> [The task]:
When the string "frequency" appears in a line of the records, show the whole line.

> [Records]:

Within ML-HSE06+SOC, In0.375Ga0.625As0.125Sb0.875/Al0.375Ga0.625Sb on AlSb(110) (remark: this method failed a lab check) is found to have a conduction-band offset (Al0.375Ga0.625Sb minus In0.375Ga0.625As0.125Sb0.875) of 0.53 eV.
Within ML-DFT-r2SCAN, amorphous Sn37Y38Se25 (remark: a learned potential made the glass) is found to have a dielectric constant κ (static) of 21.8.
the Ge0.875Si0.125/In0.25Al0.6875Ga0.0625P heterojunction, strained to Ge (110) was studied in ML-HSE06+SOC (remark: this method failed a lab check), where its conduction-band offset (In0.25Al0.6875Ga0.0625P minus Si0.125Ge0.875) equals 0.03 eV.
Within ML-DFT-r2SCAN, Lu3Ni7B8P6Rh3 (P4mm) is found to have a ΔEf of -0.69 eV atom⁻¹.
Within ML-DFT-HSE06, YMg3N3 (R3m) is found to have a predicted electronic band gap of 2.88 eV.
Within ML-r2SCAN+rVV10, LuTaOsRu (P2/m) is found to have a shear modulus of elasticity of 111 GPa.
Within ML-DFT-r2SCAN, a (133) slab of Zr2Ni7 (C2/m) is found to have an E_vac − EF of 4.18 eV.
Within ML-r2SCAN+rVV10, amorphous Al76Si15Hf9 oxide (remark: a learned potential made the glass) is found to have a tensile modulus of 143 GPa.
ordered Ba0.75Sr0.25F2 (I4/mmm) was studied in ML-DFT-r2SCAN, where its shear modulus of elasticity equals 26.6 GPa.
the GaSb0.4375As0.5625/AlSb0.5625As0.4375 heterojunction, strained to AlAs0.8125Sb0.1875 (001) was studied in ML-HSE06+SOC (remark: this method failed a lab check), where its valence-band offset (GaAs0.5625Sb0.4375 minus AlAs0.4375Sb0.5625) equals 0.31 eV.
amorphous Sb9Ge13Se60Te18 was studied in ML-r2SCAN+rVV10 (remark: a learned potential made the glass), where its mass density equals 4.74 g cm⁻³.
A (201) slab of MgSn9Sb5 (Pbam) was studied in ML-r2SCAN+rVV10, where its γ_surf equals 0.53 J m⁻².
the CdO(100) (Fm-3m)/CaHCl(001) (P4/nmm) heterojunction was studied in ML-r2SCAN+rVV10 with HSE06 band edges, where its valence-band offset (CdO minus CaHCl) equals 1.74 eV.
La6AlPdRh5 (I-42m) was studied in ML-DFT-r2SCAN, where its incompressibility equals 77 GPa.
Within ML-DFT-r2SCAN, a (01-12) slab of Y2ZnAl3 (R-3m) is found to have a γ_surf of 1.41 J m⁻².
Within ML-DFT-r2SCAN, SrGaAs (I41/a) is found to have a shear modulus of elasticity of 28.9 GPa.
Within ML-r2SCAN+rVV10 with HSE06 band edges, a film of CuZn(110) on Ca-ended CaZrO3(010) (orthorhombic perovskite structure) is found to have an electron barrier height of 2.11 eV.
Within ML-r2SCAN+rVV10, Ba4As2Se (Fd-3m) (remark: without LO-TO splitting) is found to have a maximum zone-center phonon frequency (no LO-TO splitting) of 164 cm⁻¹.
Within ML-DFT-HSE06, Cs3CeHo2Se6 (C2/m) (remark: 4f levels left out) is found to have a predicted electronic band gap of 2.79 eV.
Within ML-DFT-r2SCAN, BaOs in contact with a-Al2O3 (remark: a learned potential made the glass; this method failed a lab check) is found to have a Φm,eff of 3.28 eV.
Within ML-DFT-r2SCAN, a (001) slab of Ta6MnNbSiAs9 (Pnma) is found to have a γ_surf of 1.23 J m⁻².
Cs3UPa2Cu3S9 (Cmcm) was studied in ML-r2SCAN+rVV10 and HSE06, where its high-frequency dielectric constant ε∞ equals 5.68.
Fm-3m Cu(111) on Fd-3m Ge(111), fit 4 was studied in ML-r2SCAN+rVV10 (remark: this method failed a lab check), where its work of separation (WoS) equals 2.37 J m⁻².
Mn on Ga's site in GaAlN2 (Pmc21) (in the growth that favours it most) was studied in ML-r2SCAN with HSE06 band edges (remark: further charges may be stable), where its formation energy with the Fermi level at midgap equals 1.29 eV.
amorphous Ti0.62Si0.33Sc0.05O1.412N0.375 was studied in ML-DFT-r2SCAN (remark: a learned potential made the glass), where its dielectric constant κ (static) equals 17.9.
Within ML-r2SCAN+rVV10, amorphous 77Sc2O3-23TeO2 (mol%) (remark: a learned potential made the glass) is found to have a tensile modulus of 120 GPa.
A (20-1) slab of Hf5MoC6 (C2/m) was studied in ML-DFT-r2SCAN, where its E_vac − EF equals 3.60 eV.
Within ML-DFT-HSE06, a (102) slab of Ca3Ga2As4 (Pnnm) (from the bulk band edges) is found to have a valence band maximum below the vacuum level of 3.76 eV.
Within ML-r2SCAN with HSE06's shift, amorphous 63.9Ta2O5-23BaO-13.1TiO2 (mol%) (remark: a learned potential made the glass; this method failed a lab check) is found to have a predicted Eg (Tauc) of 4.58 eV.
Mn2CrSbS6 (P-31m) was studied in ML-DFT-HSE06, where its predicted electronic band gap equals 0.00 eV.
Within ML-DFT-r2SCAN, a (11-2) slab of Pt8Ga2Sn (C2/m) is found to have a γ_surf of 1.35 J m⁻².
Within ML-r2SCAN+rVV10, Zn3O2(CO3) (Pmn2_1) is found to have an effective hole mass of 2.33 m0.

> [Finished task]:
Within ML-r2SCAN+rVV10, Ba4As2Se (Fd-3m) (remark: without LO-TO splitting) is found to have a maximum zone-center phonon frequency (no LO-TO splitting) of 164 cm⁻¹.
Cs3UPa2Cu3S9 (Cmcm) was studied in ML-r2SCAN+rVV10 and HSE06, where its high-frequency dielectric constant ε∞ equals 5.68.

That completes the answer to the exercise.